§ ABOUT THIS EXERCISE: From the records below, copy each line that has the word "complex" in it.

Recorded data:
++++++

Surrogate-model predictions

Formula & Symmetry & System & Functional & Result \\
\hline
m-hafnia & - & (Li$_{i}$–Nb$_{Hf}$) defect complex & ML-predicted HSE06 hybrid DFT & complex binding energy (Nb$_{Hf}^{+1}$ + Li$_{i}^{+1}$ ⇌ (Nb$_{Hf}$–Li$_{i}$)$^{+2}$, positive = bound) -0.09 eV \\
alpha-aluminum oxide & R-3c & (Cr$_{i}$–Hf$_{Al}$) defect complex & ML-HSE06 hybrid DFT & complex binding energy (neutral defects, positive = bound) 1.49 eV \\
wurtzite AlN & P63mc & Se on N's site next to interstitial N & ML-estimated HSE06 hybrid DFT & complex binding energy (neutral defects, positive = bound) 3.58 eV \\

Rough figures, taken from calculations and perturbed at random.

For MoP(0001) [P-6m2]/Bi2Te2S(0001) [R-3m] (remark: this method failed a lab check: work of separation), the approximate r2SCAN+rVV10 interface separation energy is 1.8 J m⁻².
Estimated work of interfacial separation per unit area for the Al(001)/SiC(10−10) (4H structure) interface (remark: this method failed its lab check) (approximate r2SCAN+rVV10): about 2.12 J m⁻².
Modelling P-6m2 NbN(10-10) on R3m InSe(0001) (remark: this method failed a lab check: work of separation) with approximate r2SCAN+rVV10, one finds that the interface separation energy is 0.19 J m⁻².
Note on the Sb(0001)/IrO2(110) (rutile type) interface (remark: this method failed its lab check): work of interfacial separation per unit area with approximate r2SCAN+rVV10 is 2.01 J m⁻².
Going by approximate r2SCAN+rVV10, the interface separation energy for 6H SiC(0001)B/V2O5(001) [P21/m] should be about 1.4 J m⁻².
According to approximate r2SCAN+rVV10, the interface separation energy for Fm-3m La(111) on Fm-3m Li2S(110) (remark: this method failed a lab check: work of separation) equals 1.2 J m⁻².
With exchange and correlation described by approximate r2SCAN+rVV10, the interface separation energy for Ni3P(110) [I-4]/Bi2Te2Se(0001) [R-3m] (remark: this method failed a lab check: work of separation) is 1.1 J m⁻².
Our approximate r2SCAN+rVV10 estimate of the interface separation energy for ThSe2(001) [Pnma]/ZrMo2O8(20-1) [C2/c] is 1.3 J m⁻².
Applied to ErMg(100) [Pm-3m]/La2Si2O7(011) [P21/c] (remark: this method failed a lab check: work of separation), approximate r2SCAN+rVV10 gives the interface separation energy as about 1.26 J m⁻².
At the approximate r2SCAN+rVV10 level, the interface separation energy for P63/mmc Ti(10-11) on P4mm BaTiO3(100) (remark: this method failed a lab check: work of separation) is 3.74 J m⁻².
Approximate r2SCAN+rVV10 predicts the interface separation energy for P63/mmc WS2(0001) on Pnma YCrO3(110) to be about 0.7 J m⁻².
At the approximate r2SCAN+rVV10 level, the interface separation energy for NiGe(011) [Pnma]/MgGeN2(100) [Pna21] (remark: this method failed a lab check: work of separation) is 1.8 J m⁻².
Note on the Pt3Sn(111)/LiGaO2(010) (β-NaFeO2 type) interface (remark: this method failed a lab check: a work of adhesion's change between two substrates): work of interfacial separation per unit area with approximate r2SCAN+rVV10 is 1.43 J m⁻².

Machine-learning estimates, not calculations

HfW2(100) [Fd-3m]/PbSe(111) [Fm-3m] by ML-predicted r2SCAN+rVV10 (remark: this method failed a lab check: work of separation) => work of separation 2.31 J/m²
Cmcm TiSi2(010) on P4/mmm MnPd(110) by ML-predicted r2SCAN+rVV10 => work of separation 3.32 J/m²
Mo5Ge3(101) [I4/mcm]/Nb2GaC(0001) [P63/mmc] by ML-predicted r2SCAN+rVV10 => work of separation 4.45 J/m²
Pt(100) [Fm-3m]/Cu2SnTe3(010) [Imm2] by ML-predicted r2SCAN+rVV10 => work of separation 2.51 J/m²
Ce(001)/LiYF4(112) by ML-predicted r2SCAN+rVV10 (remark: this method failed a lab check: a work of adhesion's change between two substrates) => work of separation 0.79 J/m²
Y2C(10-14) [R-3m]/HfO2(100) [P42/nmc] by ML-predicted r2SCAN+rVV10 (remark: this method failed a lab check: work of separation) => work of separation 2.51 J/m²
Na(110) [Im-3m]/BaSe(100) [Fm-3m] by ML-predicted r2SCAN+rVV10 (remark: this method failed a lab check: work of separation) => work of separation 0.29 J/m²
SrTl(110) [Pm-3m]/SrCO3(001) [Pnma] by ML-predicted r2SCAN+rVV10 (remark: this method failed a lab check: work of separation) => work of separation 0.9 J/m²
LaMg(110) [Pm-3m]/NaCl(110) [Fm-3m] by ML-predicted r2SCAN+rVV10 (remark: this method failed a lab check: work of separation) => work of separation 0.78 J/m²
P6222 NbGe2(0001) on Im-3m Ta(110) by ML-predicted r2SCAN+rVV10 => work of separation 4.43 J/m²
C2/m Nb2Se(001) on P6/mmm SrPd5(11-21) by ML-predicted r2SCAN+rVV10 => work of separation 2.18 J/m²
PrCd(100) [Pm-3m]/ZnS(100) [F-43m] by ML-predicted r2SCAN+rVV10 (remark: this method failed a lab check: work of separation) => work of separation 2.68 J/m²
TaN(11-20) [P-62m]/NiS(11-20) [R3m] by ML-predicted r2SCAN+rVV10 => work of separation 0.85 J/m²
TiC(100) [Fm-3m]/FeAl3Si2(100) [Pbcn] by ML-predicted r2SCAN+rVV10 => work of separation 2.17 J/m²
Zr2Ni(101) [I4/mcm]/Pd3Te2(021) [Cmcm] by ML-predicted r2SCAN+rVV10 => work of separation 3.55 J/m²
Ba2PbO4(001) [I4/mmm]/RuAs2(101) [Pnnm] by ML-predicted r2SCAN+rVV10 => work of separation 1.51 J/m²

++++++

§ OUTPUT FOR THIS TASK:
m-hafnia & - & (Li$_{i}$–Nb$_{Hf}$) defect complex & ML-predicted HSE06 hybrid DFT & complex binding energy (Nb$_{Hf}^{+1}$ + Li$_{i}^{+1}$ ⇌ (Nb$_{Hf}$–Li$_{i}$)$^{+2}$, positive = bound) -0.09 eV \\
alpha-aluminum oxide & R-3c & (Cr$_{i}$–Hf$_{Al}$) defect complex & ML-HSE06 hybrid DFT & complex binding energy (neutral defects, positive = bound) 1.49 eV \\
wurtzite AlN & P63mc & Se on N's site next to interstitial N & ML-estimated HSE06 hybrid DFT & complex binding energy (neutral defects, positive = bound) 3.58 eV \\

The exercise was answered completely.